Write out only the opening lines of the entries, through the line with "According to r2SCAN+D3(BJ), TaWS2Se2".

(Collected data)
- - - -

Simulation summary

At the M06-SX level, NiMoF6 (R-3) (+1.2% uniaxial strain along [0001]) shows a calculated E$_g$ of 2.90 eV.

At the LAK level, chromium gallium carbide MAX phase (+3% strain along [0001], no Poisson relaxation) shows a N(E) within ~0.2 eV of E$_F$ of 0.653 states/eV per atom.

According to PBEsol+SOC, Pd5GaP (P4/mmm) has a calculated E$_g$ of 0.00 eV.

According to vdW-DF-C09, Ga$_4$In$_3$NAs$_6$ (R3m) has a N(E) within ~0.4 eV of E$_F$ of 0.098 states/eV per atom.

At the HSE06 level, PtHf$_2$Zr$_2$Se$_{10}$ (P3m1) shows a calculated E$_g$ of 0.66 eV.

According to r2SCAN+D3(BJ), zirconium germanate (P4/nbm) (+2% biaxial strain in (001), no Poisson relaxation) (remark: doubtful) has a hole effective mass (harmonic mean over directions) of 2.218 m₀.

According to r2SCAN+D3(BJ), TaWS2Se2 (Pm) has a density ρ of 8.110 g cm⁻³, an average distance from each atom to its closest neighbor of 2.472 Å, an a of 5.738 Å, a length of lattice vector b of 3.305 Å, a unit-cell edge length c of 12.67 Å and a β (conventional cell) of 90.50 °.

At the WC level, InPd$_6$V (P4/mmm) shows a magnetization M of 0.07 μ_B/atom.

According to LDA, Al$_4$N$_2$AsSb (P3m1) has a N(E) within ~0.2 eV of E$_F$ of 0.271 states/eV per atom.

According to r2SCAN, Cu$_2$Rh$_7$Sr$_3$ (R$\bar{3}$m) (at 5 GPa) has a mean atomic volume of 17.1 A^3/atom.

According to mBEEF, CdMg$_3$CsP$_3$ (Pmm2) has a mean atomic volume of 25.6 A^3/atom.

According to r2SCAN, CaMn2C2 (Fddd) (spins alternating (010) planes) (remark: doubtful: it includes the strain energy of another functional's geometry) has an energy relative to the FM-initialized state of 90.77 meV per Mn atom.

At the r2SCAN level, Mn$_2$LaSi$_2$N (Cmmm) (+1% strain along [100], no Poisson relaxation) shows a magnetization M of 0.00 μ_B/atom.

At the TM level, Sn$_2$Mo$_5$V (P$\bar{4}$m2) shows a N(E) within ~0.2 eV of E$_F$ of 0.579 states/eV per atom.

According to MS1, Ni$_9$ScMg$_2$ (R$\bar{3}$m) has a N(E) within ~0.4 eV of E$_F$ of 0.830 states/eV per atom, a spin polarization near E$_F$ of -30.72 % and a maximum local spin moment of 0.393 Bohr magnetons.

According to DD-r2SCANH, Ba$_3$PSb (Pmmn) has a photon energy at which the absorption coefficient reaches 10 μm⁻¹ of 2.137 eV, a R(589 nm) of 32.88 %, a real part of the complex refractive index at 589 nm of 3.631, an absorption index k at 589 nm of 0.439, a real part of the complex refractive index at 193 nm of 1.305 and an absorption index k at 193 nm of 1.778.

- - - -

● Answer space
Simulation summary

At the M06-SX level, NiMoF6 (R-3) (+1.2% uniaxial strain along [0001]) shows a calculated E$_g$ of 2.90 eV.

At the LAK level, chromium gallium carbide MAX phase (+3% strain along [0001], no Poisson relaxation) shows a N(E) within ~0.2 eV of E$_F$ of 0.653 states/eV per atom.

According to PBEsol+SOC, Pd5GaP (P4/mmm) has a calculated E$_g$ of 0.00 eV.

According to vdW-DF-C09, Ga$_4$In$_3$NAs$_6$ (R3m) has a N(E) within ~0.4 eV of E$_F$ of 0.098 states/eV per atom.

At the HSE06 level, PtHf$_2$Zr$_2$Se$_{10}$ (P3m1) shows a calculated E$_g$ of 0.66 eV.

According to r2SCAN+D3(BJ), zirconium germanate (P4/nbm) (+2% biaxial strain in (001), no Poisson relaxation) (remark: doubtful) has a hole effective mass (harmonic mean over directions) of 2.218 m₀.

According to r2SCAN+D3(BJ), TaWS2Se2 (Pm) has a density ρ of 8.110 g cm⁻³, an average distance from each atom to its closest neighbor of 2.472 Å, an a of 5.738 Å, a length of lattice vector b of 3.305 Å, a unit-cell edge length c of 12.67 Å and a β (conventional cell) of 90.50 °.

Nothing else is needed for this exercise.